§ **TASK PROMPT**
Set down exactly the lines below between the line holding "monoclinic hafnia in" and the line holding "hydroxylated rutile SnO2(110), with", inclusive; no other line belongs in the answer.

§ **THE DATA**
Computed values

the gas-phase dissociative ionization e⁻ + ZrCpMe3 → ZrCpMe2 + CH3⁺ + 2 e⁻ by ωB97M-V//ωB97X-D3(BJ) (remark: not checked against measurements) -> thermochemical threshold energy at 0 K 12.83 eV
O vacancy near the interface of orthorhombic Hf0.5Zr0.5O2(100) on amorphous SiO2, at a depth of 3.0 Å in amorphous SiO2 from interface 1, 2-fold coordinated by Si by HSE06 (remark: one site in one model; this method missed its lab check) -> effective correlation energy U (charge +1) -0.94 eV
initially clean monoclinic ZrO2(-111) with 3.0 HF per nm² adsorbed, reaction HF(g) → HF(surface, split or whole), in-plane supercell area: 1.33 nm2 by RPBE//r2SCAN+rVV10 (remark: not checked against measurements; a rebuilt layer, which a real surface needn't reach) -> mean reaction energy (from zero up to this coverage) -1.27 eV, mean reaction energy (from 1.5 per nm² up to this coverage) -1.24 eV
amorphous AlN, one Ne atom by r2SCAN+rVV10 (remark: not checked against measurements; a learned potential made the glass; in some cells counted from a lower form of the glass) -> barrier to diffusion (highest point of the easiest path through the glass, relative to the lowest site, median over 5 cells) 2.78 eV, barrier to diffusion with zero-point energy (highest point of the easiest path through the glass, relative to the lowest site, median over 5 cells) 2.80 eV
isolated Bi atom on substrate-free 1H-WS2 single layer with a same-side S vacancy pair on nearest-neighbour sites of the upper face, as adsorbed, incident from above by r2SCAN+rVV10 -> Bader charge of Bi 0.24 e, Hirshfeld moment of Bi 0.23 μB, net spin moment 1 μB, shortest Bi-W distance 2.83 Å
amorphous InGaZnO4 (cooled at 270 K/ps), O atom (bonded to 1 In and 2 Ga; 2.46 Å from the defect) at interstitial H (charge -1; as H on metal; nearest metals Ga at 1.7 Å, In at 2.3 Å, Ga at 2.5 Å, Ga at 2.6 Å and Zn at 3.1 Å) by r2SCAN (remark: not checked against measurements; a learned potential made the glass; usually not the lowest form at this charge; without the cell's charged background, about 0.2 eV higher per unit of positive charge; with the core hole its sign may differ) -> initial-state O 1s binding-energy shift (relative to its element's mean in the defect-free film) 0.13 eV, initial-state O 1s binding-energy shift (relative to the same atom without the defect) -0.28 eV
amorphous indium zinc oxide with an atomic In:Zn ratio of 5:1, O atom (neighbours In at 2.13 Å (which has 4 O), In at 2.13 Å (5 O), In at 2.30 Å (4 O), In at 2.45 Å (6 O); 2.48 Å from the defect) at an O vacancy (charge +1; the missing O was bonded to 3 In and 1 Zn; nearest metals In at 1.7 Å, Zn at 2.4 Å, In at 2.7 Å, In at 2.9 Å and In at 2.9 Å) by r2SCAN (remark: not checked against measurements; a learned potential made the glass; it may ionize in a larger cell; this form is never the stable one in HSE06) -> isotropic ¹⁷O hyperfine coupling -106 MHz, principal ¹⁷O hyperfine value (smallest in size) -96.0 MHz, principal ¹⁷O hyperfine value (middle in size) -97.0 MHz, principal ¹⁷O hyperfine value (largest in size) -125 MHz
amorphous In-Zn oxide (In:Zn = 1:5), O atom (bonded to 4 Zn; 3.04 Å from the defect) at interstitial H (charge -1; as a hydroxyl; nearest metals In at 2.3 Å, Zn at 2.4 Å, Zn at 2.5 Å, Zn at 2.5 Å and Zn at 2.6 Å) by r2SCAN (remark: such values missed their lab check; a learned potential made the glass; metals trap two of the electrons, and in HSE06 such forms are almost never as stable as charge +1) -> quadrupole coupling C_Q of ¹⁷O -2.66 MHz, field-gradient asymmetry η 0.76
monoclinic hafnia in P21/c, #14, substitutional selenium impurity at the oxygen site, on O bonded to 3 Hf at 2.08 Å on average, magnetization 0 μB per cell at charge +6 and 1 μB per cell at charge +5, not the lowest-energy form at charge +5 by DD-r2SCAN (remark: it has rearranged away from the named sites; one charge is never the lowest (negative U); an unsure charge correction; such values missed their lab check) -> relaxation energy (charge +6, from the geometry of charge +5) 2.23 eV, Huang Rhys factor (charge +6, from the geometry of charge +5) 44, effective phonon energy (charge +6, along the +6/+5 configuration coordinate) 48 meV, relaxation energy (charge +5, from the geometry of charge +6) 1.55 eV, Huang Rhys factor (charge +5, from the geometry of charge +6) 60, effective phonon energy (charge +5, along the +6/+5 configuration coordinate) 22 meV
one fluorine atom introduced into the amorphous Mo2C structure, average over simulation cells, lowest-energy site half occupied, in equilibrium with F2 treated as an ideal gas by PBEsol on rescaled r2SCAN geometries (remark: not checked against measurements; a most stable site has a host atom moved to another place, and a lower one may have been missed; a site's energy may be too low, if the glass itself settled; a learned potential made the glass) -> log10 of the gas pressure in bar (25 °C) -44.4, log10 of the gas pressure in bar (100 °C) -33.8, log10 of the gas pressure in bar (400 °C) -15.0
hydroxylated rutile SnO2(110), with 4.7 terminal OH and 4.7 bridging OH per nm², inhibitor layer of (dimethylamino)trimethylsilane (bound by SiMe3(NMe2) + H* → SiC3H9* + C2H7N), 1.29 nm² cell by ωB97M-V//r2SCAN+rVV10 (remark: r2SCAN+rVV10 missed its lab check on layers' densities and losses; this layer may not form) -> reaction energy per added molecule (from 0 to 0.8 per nm²) -0.83 eV, reaction energy per added molecule (from 0.8 to 1.6 per nm²) -0.89 eV, reaction energy per added molecule (from 1.6 to 2.3 per nm²) -0.97 eV, reaction energy per added molecule (from 2.3 to 3.1 per nm²) 0.20 eV
amorphous multicomponent oxide with In, Ga and Zn cations in a mole ratio of 2:2:1, Ga atom (with a share of the trapped electrons; neighbours O at 1.90, 1.94 and 1.98 Å; nearest metal In at 2.64 Å; 3.4 Å from the defect) at interstitial H (charge -1; as a hydroxyl; nearest metals Zn at 2.3 Å, Ga at 2.4 Å, Ga at 2.4 Å, In at 2.8 Å and In at 2.9 Å) by HSE06 ΔSCF on r2SCAN geometries (remark: not checked against measurements; a learned potential made the glass; it may ionize in a larger cell; metals trap two of the electrons, and in HSE06 such forms are almost never as stable as charge +1; without the cell's charged background, about 0.2 eV higher per unit of positive charge) -> core-level Ga 2p binding-energy shift (relative to its element's mean in the defect-free film) -0.60 eV
amorphous multicomponent oxide with In, Ga and Zn cations in a mole ratio of 1:1:4, O atom (bonded to 2 In and 2 Zn at 2.08 to 2.18 Å), melt-quench model no. 2, without defects by r2SCAN (remark: such values missed their lab check; a learned potential made the glass; the sign means little, as η is near 1) -> quadrupole coupling C_Q of ¹⁷O 2.11 MHz, field-gradient asymmetry η 0.98
t-ZrO2:Gd (P42/nmc) with 6.25% Gd on the cation sublattice and 1.56% charge-compensating V_O on the O sublattice, epitaxial constraint: polar phase (001), biaxial strain +3%, orientation of lowest energy for this phase, 1 SQS, Zr30Gd2O63 by r2SCAN+rVV10 (remark: the tetragonal cell is distorted, and is tetragonal only on average) -> effective coordination number of Gd 7.5, mean bond length of Gd 2.373 Å, effective coordination number of Zr 6.0, mean bond length of Zr 2.131 Å, effective coordination number of O 3.1, mean bond length of O 2.141 Å
gaseous Ti(SH)2, name: bis(sulfanyl)titanium by binary-encounter-Bethe (BEB) theory on Hartree-Fock orbitals with an ωB97M-V threshold (remark: not checked against measurements; Hartree-Fock's electronic state may differ from DFT's) -> electron-impact ionization rate coefficient (Maxwellian electrons, kT = 2 eV) 6.7e-16 m³/s, electron-impact ionization rate coefficient (Maxwellian electrons, kT = 3 eV) 4.5e-15 m³/s, electron-impact ionization rate coefficient (Maxwellian electrons, kT = 5 eV) 2.4e-14 m³/s, electron-impact ionization rate coefficient (Maxwellian electrons, kT = 10 eV) 1.1e-13 m³/s
h-BN in P63/mmc, vacancy of B next to a vacancy of N, at the measured lattice, charge -1, spin 1/2, about C2v symmetry by r2SCAN on HSE06 geometries -> net spin on all the B atoms 0.01 electrons, net spin on all the N atoms 0.99 electrons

§ **FINISHED EXERCISE**
monoclinic hafnia in P21/c, #14, substitutional selenium impurity at the oxygen site, on O bonded to 3 Hf at 2.08 Å on average, magnetization 0 μB per cell at charge +6 and 1 μB per cell at charge +5, not the lowest-energy form at charge +5 by DD-r2SCAN (remark: it has rearranged away from the named sites; one charge is never the lowest (negative U); an unsure charge correction; such values missed their lab check) -> relaxation energy (charge +6, from the geometry of charge +5) 2.23 eV, Huang Rhys factor (charge +6, from the geometry of charge +5) 44, effective phonon energy (charge +6, along the +6/+5 configuration coordinate) 48 meV, relaxation energy (charge +5, from the geometry of charge +6) 1.55 eV, Huang Rhys factor (charge +5, from the geometry of charge +6) 60, effective phonon energy (charge +5, along the +6/+5 configuration coordinate) 22 meV
one fluorine atom introduced into the amorphous Mo2C structure, average over simulation cells, lowest-energy site half occupied, in equilibrium with F2 treated as an ideal gas by PBEsol on rescaled r2SCAN geometries (remark: not checked against measurements; a most stable site has a host atom moved to another place, and a lower one may have been missed; a site's energy may be too low, if the glass itself settled; a learned potential made the glass) -> log10 of the gas pressure in bar (25 °C) -44.4, log10 of the gas pressure in bar (100 °C) -33.8, log10 of the gas pressure in bar (400 °C) -15.0
hydroxylated rutile SnO2(110), with 4.7 terminal OH and 4.7 bridging OH per nm², inhibitor layer of (dimethylamino)trimethylsilane (bound by SiMe3(NMe2) + H* → SiC3H9* + C2H7N), 1.29 nm² cell by ωB97M-V//r2SCAN+rVV10 (remark: r2SCAN+rVV10 missed its lab check on layers' densities and losses; this layer may not form) -> reaction energy per added molecule (from 0 to 0.8 per nm²) -0.83 eV, reaction energy per added molecule (from 0.8 to 1.6 per nm²) -0.89 eV, reaction energy per added molecule (from 1.6 to 2.3 per nm²) -0.97 eV, reaction energy per added molecule (from 2.3 to 3.1 per nm²) 0.20 eV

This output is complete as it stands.